- Exercise description -
Starting at the first line of the data below, repeat each line word for word up to and including the line with "ε2 (2 eV) 21".

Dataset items
━━━

Calculated properties

formula  space group  theory  result
HfTaCu  P4/nmm  DFT (r2SCAN)  interband ε2 (0.5 eV) 46; interband ε2 (0.75 eV) 33; interband ε2 (1 eV) 22; interband ε2 (1.25 eV) 21; interband ε2 (1.5 eV) 14; interband ε2 (2 eV) 21
TaCoNiZn  F-43m, #216  DFT (r2SCAN)  interband ε2 (3 eV) 18; interband ε2 (5 eV) 9.8
SrNbO3  Cmcm, #63  DFT (r2SCAN)  interband ε2 (0.5 eV) 0.14; interband ε2 (0.75 eV) 0.69; interband ε2 (1 eV) 1.7; interband ε2 (1.25 eV) 1.3; interband ε2 (1.5 eV) 0.47; interband ε2 (2 eV) 0.61
ScV6Ge6  P6/mmm, #191  DFT (r2SCAN)  interband ε2 (0.5 eV) 62; interband ε2 (0.75 eV) 63; interband ε2 (1 eV) 39; interband ε2 (1.25 eV) 35; interband ε2 (1.5 eV) 26; interband ε2 (2 eV) 17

━━━

- Your solution -
Calculated properties

formula  space group  theory  result
HfTaCu  P4/nmm  DFT (r2SCAN)  interband ε2 (0.5 eV) 46; interband ε2 (0.75 eV) 33; interband ε2 (1 eV) 22; interband ε2 (1.25 eV) 21; interband ε2 (1.5 eV) 14; interband ε2 (2 eV) 21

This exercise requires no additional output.